Stop after the line containing "-0.45 eV atom⁻¹.": print each line exactly from the first line of the listing up to that point.

>>>

According to SG4, Nb<sub>5</sub>TiSb<sub>2</sub> in P-4m2 has a ΔE<sub>f</sub> of -0.39 eV atom⁻¹.
According to LDA, NiCo<sub>3</sub>Rh<sub>2</sub> in C2/m (+2% uniaxial strain along [001]) has a magnetic moment per atom of 1.00 μB/atom.
At the r²SCAN level, Ca2Pd2Ag in C2/m shows a cell volume per atom of 21.8 Å³ per atom.
According to MACE-MPA-0 (machine-learned potential), GaCuPt<sub>2</sub> in Pmmm has a ΔE<sub>f</sub> of -0.45 eV atom⁻¹.
At the PET-MAD-S 1.6 (machine-learned potential) level, Rh in P6<sub>3</sub>/mmc (remark: without LO-TO splitting) shows a top zone-centre optical mode of 237 cm⁻¹.
At the r²SCAN level, SrCO<sub>3</sub> in R3m shows a hole eff. mass (directional harmonic avg.) of 1.870 mₑ.
According to PET-OMat-S (machine-learned potential), BiHfMg in P4/nmm has a softest optical mode frequency at q = 0 (negative if unstable) of 50.95 cm⁻¹.
At the SOGGA11 level, Si<sub>2</sub>GeSn in Pmm2 shows a ΔE<sub>f</sub> of 0.09 eV atom⁻¹.
At the HSE06 level, AsVO<sub>4</sub> in I4<sub>1</sub>/amd shows a computed minimum direct energy gap of 2.493 eV and a hole eff. mass (directional harmonic avg.) of 0.550 mₑ.
According to LDA, face-centered cubic Pb has a bulk elastic modulus of 53 GPa. Measurements on Pb (Fm-3m) find a bulk modulus of 44 GPa (298 K).
At the HSE12 level, Al<sub>3</sub>NPAs in P3m1 (+0.5% biaxial strain in the (11-20) plane) shows a computed VBM–CBM gap of 0.42 eV.
At the r²SCAN level, Zr2CuB2 in Cmmm (on the lattice of Ti2CuB2) shows an average nearest-neighbor distance ⟨d<sub>NN</sub>⟩ of 2.094 Å and an average distance from the Zr site to its 6 nearest neighbors of 2.386 Å.
According to r²SCAN+rVV10, GaNiTi<sub>4</sub>C<sub>2</sub> in P-6m2 has a DOS within ~0.2 eV of E<sub>F</sub> of 0.440 states/eV per atom.
According to HSE06+D3, RuHfI<sub>4</sub>Br<sub>2</sub> in C2/m has a computed VBM–CBM gap of 2.55 eV.
At the HSE06 level, Al<sub>3</sub>Ru in Pmmn shows a DOS within ~0.2 eV of E<sub>F</sub> of 0.488 states/eV per atom.
At the r²SCAN level, Zr<sub>8</sub>As<sub>3</sub>P in I4mm shows a cell volume per atom of 19.5 Å³ per atom.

First-principles data

amorphous InGaZnO4 (cooled at 270 K/ps), O atom (bonded to 2 In and 2 Zn; 3.83 Å from the defect) at interstitial H (charge -1; as a hydroxyl; nearest metals Zn at 2.4 Å, Zn at 2.4 Å, In at 2.5 Å, Ga at 2.6 Å and In at 2.6 Å) by r²SCAN (remark: not checked against measurements; a learned potential made the glass; metals trap two of the electrons, and in HSE06 such forms are almost never as stable as charge +1; without the cell's charged background, about 0.2 eV higher per unit of positive charge; with the core hole its sign may differ) => O 1s XPS binding energy shift (initial-state approximation) referenced to the mean of all O sites in the defect-free film -0.08 eV, defect-induced initial-state shift in the O 1s binding energy of the same atom -0.32 eV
Computed values

Task: estimate the ωB97M-V/C-PCM//B3LYP-D4 with no outer waters result for the aqueous equilibrium [TiF3(H2O)3] + F⁻ ⇌ [TiF4(H2O)2]⁻ + H2O (remark: the same calculation in ωB97M-V/SMD missed its lab check).
Answer: log₁₀ K_bind (25 °C) 14.8

Q: What does PBEsol give for anatase TiO2 with 2 In for Ti and 1 O vacancy in 24 formula units (lowest arrangement found, stress-free, space group Pmm2) (remark: not checked against measurements)?
A: The lowest zone-centre optical mode frequency (71-atom cell, LO–TO splitting neglected) is 53 cm^-1 and the ω_max(Γ) (optical modes, 71-atom cell, no LO-TO splitting) is 922 cm^-1.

Mo2W3Si10 (Fmmm), [100]–[001] shear strain: +1.2% by optB88-vdW -> theoretical band gap 0.0 eV
HfAl2SrO6 (R32) by HSE06@PBE -> theoretical band gap 5.6 eV
Zr2BiLiO6 (P4/mmm) by GGA-PBEsol -> theoretical band gap 1.7 eV
HfZrPb2O6 (P4mm), at a pressure of 7.5 GPa by GGA-PBEsol -> theoretical band gap 2.2 eV
SnSi4C5 (R3m) by PBE0+D3(BJ)-ATM -> theoretical band gap 2.6 eV
In3GaSe3S, sheet, -1.2% biaxial strain in its plane by GGA-PBE -> theoretical band gap 1.9 eV
CuFeLa4O8 (Cmmm) by GGA-PBEsol -> theoretical band gap 0.0 eV
Zr2BaO5 (C2/m) by GGA-PBEsol -> theoretical band gap 3.1 eV
NiCoMoSi6 (I4mm), +1.5% biaxial strain parallel to (001) by LDA -> theoretical band gap 0.0 eV
NiClI, two-dimensional (2D) nanosheet, -1.2% in-plane biaxial strain by GGA-PBEsol (remark: doubtful) -> theoretical band gap 0.0 eV
TiC (P63/mmc), at a pressure of 10 GPa by r²SCAN -> theoretical band gap 0.0 eV
TaLuO4 (P-4m2) by HSE06@PBE -> theoretical band gap 4.5 eV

Calculated properties

According to PET-MAD-S 1.6 (machine-learned potential), Ba2AuP (Fm-3m) has a wavenumber of the lowest-lying optical phonon at the Brillouin zone centre (negative if imaginary) of 66.14 cm⁻¹.
At the DFT-r2SCAN level, Ru2AgNi (P4mm) shows a basal-plane ρ_e-ph at 300 K of 14.10 μΩ-cm, a c-axis electron-phonon resistivity at 300 K of 24.23 μΩ-cm, an e-ph coupling constant of 0.531 and an electronic mean free path at T = 300 K of 5.434 nm.
At the DFT-r2SCAN level, Ba2Zn2SiPb (P-6m2) (+0.75% shear strain between [1-100] and [11-20]) (remark: without LO-TO splitting) shows an ω_max(Γ) of 218 cm⁻¹.
At the WC level, AuAlS2 (I-42d) shows an average volume per atom of 21 Å3/atom.
According to DFT-PBEsol, Li3N (Pm-3m) (+1.5% uniaxial strain along [001]) (remark: without LO-TO splitting) has an ω_max(Γ) of 688 cm⁻¹.
According to MACE-MPA-0 (machine-learned potential), rock-salt InTe (-1.2% biaxial strain in the (111) plane) (remark: without LO-TO splitting) has an ω_max(Γ) of 72 cm⁻¹.
According to DFT-HSE06, Cs2RbAsF6 (Fm-3m) has a unit-cell parameter a of 9.509 Å, a volumetric mass density of 4.173 g/cm³, an average distance from each atom to its closest neighbor of 2.384 Å, a shortest Cs nearest-neighbour distance of 3.377 Å and a longest Cs bond length in the first coordination shell of 3.377 Å.
At the DFT-PBEsol level, MoWGe2Si2 (Cmmm) shows an average DOS within approximately ±0.2 eV of the Fermi level of 0.148 states/eV per atom, a shear modulus (VRH average) of 173.3 GPa, a VRH-averaged elastic modulus E of 405.7 GPa, a direction-averaged Drude plasma frequency of 2.545 eV, a ⟨ρλ⟩ (orientational average) of 46.89 10⁻¹⁶ Ω m² and a Voigt-Reuss-Hill Poisson ratio ν_VRH of 0.171.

DFT results

compound, space group, system, method, result
MgCoO2, R-3m, at a pressure of 2 GPa, HSE, highest spin magnetic moment among all atomic sites 2.622 μB
GdNiO3, Pm-3m, at 3 GPa, GGA-PBEsol, highest spin magnetic moment among all atomic sites 6.772 μB
Cr2OSeBr2, Pmm2, -, rev-vdW-DF2, highest spin magnetic moment among all atomic sites 3.075 μB
CdMn2P2O10, Fddd, -, r²SCAN, highest spin magnetic moment among all atomic sites 3.220 μB
V3MnAs2, Pm, -, GGA-PBE, highest spin magnetic moment among all atomic sites 3.120 μB
GdLaPt4, F-43m, -, GGA-PBEsol, highest spin magnetic moment among all atomic sites 6.755 μB
MnFeP2O8, Pmc2_1, -, r²SCAN, highest spin magnetic moment among all atomic sites 4.170 μB
MnSiN2, Pna21, +2.4% biaxial strain in the (001) plane, GGA-PBEsol, highest spin magnetic moment among all atomic sites 3.575 μB; half-trace of the in-plane stress tensor (compression negative) 6.914 GPa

Computed values

Compound & Space group & Case & Method & Result \\
\hline
CSi₃ (112̄0) & R3m & thickness t = 10.0 Å & PBEsol & average nearest-neighbor distance 2.004 Å; height difference between the highest and lowest nuclei in the film 9.914 Å; separation of the closest pair of atoms 1.834 Å \\
ZrSnS₄ (110) & Imma & thickness t = 7.6 Å & PBEsol & E_vac − E_CBM 5.21 eV \\
Mg₄AsCl₅ & P6̄2m & - & r2SCAN & unit-cell edge length a 7.465 Å; c-axis lattice parameter 5.146 Å; density ρ 2.336 g/cm³; average nearest-neighbor distance 2.518 Å; mean Cl–neighbor distance (3 nearest neighbors) 2.533 Å \\
Cu₂NF & P4̄m2 & C(N) center, 25% C doping & PBE & density of states within about 0.4 eV of the Fermi energy 0.313 states/eV per atom \\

<<<

## TASK RESPONSE
According to SG4, Nb<sub>5</sub>TiSb<sub>2</sub> in P-4m2 has a ΔE<sub>f</sub> of -0.39 eV atom⁻¹.
According to LDA, NiCo<sub>3</sub>Rh<sub>2</sub> in C2/m (+2% uniaxial strain along [001]) has a magnetic moment per atom of 1.00 μB/atom.
At the r²SCAN level, Ca2Pd2Ag in C2/m shows a cell volume per atom of 21.8 Å³ per atom.
According to MACE-MPA-0 (machine-learned potential), GaCuPt<sub>2</sub> in Pmmm has a ΔE<sub>f</sub> of -0.45 eV atom⁻¹.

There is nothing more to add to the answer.